DESCRIPTION OF THE TASK:
Go over these records and count the lines with the string "structure" in them; the count is all that should be returned.

Entries taken from a collection:

# Simulated properties of K3TaNbRuO9, polymorph F1 (part 4 of 4)

The nominal charges in K3TaNbRuO9 are K +1, Ta +5, Nb +5, Ru +5 and O -2. A structure search gave the polymorphs and their orderings their names. “The learned potential” is the interatomic potential of that search. PET-MAD and PET-OMat are open learned potentials, and are named wherever they're used. Our DFT code, like VASP, is a plane-wave DFT code. These logs supplement a report on the compound, whose other calculations supply the inputs that aren't derived here.

S67, an ordering of polymorph F1, as relaxed in r²SCAN+rVV10 with no U, in fractional coordinates:
P1; a 8.832, b 8.852, c 11.170, α 108.4, β 108.5, γ 101.5
K 0.166 0.996 0.914
K 0.500 0.998 0.750
K 0.998 0.498 0.251
K 0.334 0.497 0.083
K 0.336 0.500 0.585
K 0.169 0.999 0.419
K 0.666 0.497 0.913
K 0.996 0.500 0.747
K 0.502 0.001 0.251
K 0.831 0.999 0.081
K 0.833 0.997 0.584
K 0.670 0.500 0.421
Ta 0.252 0.246 0.249
Ta 0.083 0.746 0.082
Ta 0.913 0.245 0.915
Ta 0.750 0.744 0.250
Nb 0.417 0.746 0.914
Nb 0.252 0.242 0.751
Nb 0.417 0.746 0.419
Nb 0.917 0.246 0.418
Ru 0.082 0.746 0.583
Ru 0.750 0.747 0.750
Ru 0.584 0.247 0.084
Ru 0.582 0.246 0.582
O 0.999 0.499 0.999
O 0.582 0.752 0.335
O 0.084 0.251 0.083
O 0.167 0.000 0.665
O 0.748 0.250 0.000
O 0.418 0.251 0.918
O 0.665 0.499 0.166
O 0.586 0.752 0.832
O 0.584 0.752 0.585
O 0.832 0.998 0.832
O 0.247 0.751 0.502
O 0.249 0.751 0.250
O 0.001 0.505 0.501
O 0.916 0.751 0.166
O 0.248 0.752 0.747
O 0.334 0.503 0.335
O 0.918 0.754 0.667
O 0.918 0.751 0.418
O 0.502 0.007 0.001
O 0.083 0.252 0.333
O 0.584 0.752 0.084
O 0.669 0.506 0.667
O 0.251 0.752 0.999
O 0.915 0.750 0.915
O 0.167 0.000 0.167
O 0.083 0.250 0.832
O 0.083 0.252 0.583
O 0.334 0.503 0.833
O 0.747 0.251 0.501
O 0.747 0.251 0.247
O 0.501 0.007 0.503
O 0.418 0.251 0.166
O 0.747 0.251 0.748
O 0.833 0.001 0.334
O 0.419 0.252 0.666
O 0.419 0.252 0.419
K has 12 O at 2.74–2.85 Å; Ta has 6 O at 1.94–2.04 Å; Nb has 6 O at 1.92–2.07 Å; Ru has 6 O at 1.89–2.06 Å.
By those neighbours, the K polyhedra share corners and faces with one another and form a three-dimensional network; the Ta polyhedra share corners with one another and form chains; the Nb polyhedra share corners with one another and form isolated groups; the Ru polyhedra share corners with one another and form isolated groups. All the bonds between cations and anions together form a three-dimensional network.

A calculation below may use another cell or other axes, or relax the structure again.

## Adsorption of small molecules on K₃TaNbRuO₉, polymorph F1

### Set-up

The slabs are cut from S67, the ordering of polymorph F1 that stands for the most weight at 300 K, 50%. Its indices are those of the surface energies.

The adsorption energy is E = E_both − E_slab − E_molecule, which is negative where the molecule binds. It bears on how the crystal takes to air, and on its use as a sensor or a catalyst.

The face is (001), on its best cut. It is the upper side of the (001) slab, whose other side differs and isn't searched. It is in a slab of 60 atoms whose surface cell is 8.83 by 8.85 Å at 101.5°, with one molecule in it. The sites are searched in PET-MAD, an open machine-learned potential trained on r²SCAN, with the D3 dispersion correction added. In each try the molecule is turned at random, lowered at a random place until it touches, and relaxed together with 12 of the slab's atoms. Those over 4 Å under the top are held. So are the magnetic atoms and their nearest neighbours, out to 1.15 times each one's shortest distance, where PET-OMat had relaxed them, since PET-MAD has no spin. Any binding to them is therefore unsure, in either direction. Water is also started split, as OH and H. A molecule counts as split if its own bonds have changed. After each try the molecule is taken away and the face relaxed again. If that lies over 0.05 eV under the clean face, the molecule has also set off a change of the face, and E_slab is the changed face's energy. A try doesn't count if it gains over 6 eV, if it only swaps an H with the slab, or if the molecule or a piece of it ends over 4.5 Å from the slab.

### The search

PET-MAD returned −472.9765 eV for the clean slab, and the following for the molecules alone.

| Molecule | Energy (eV) | Bonds (Å) |
| --- | --- | --- |
| H₂O | −15.3019 | O–H 0.96, O–H 0.96 |
| CO₂ | −24.7570 | C–O 1.16, C–O 1.16 |
| CO | −16.0395 | O–C 1.13 |
| NH₃ | −20.7768 | N–H 1.01, N–H 1.01, N–H 1.01 |

#### H₂O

ANSWER FOR THIS EXERCISE:
2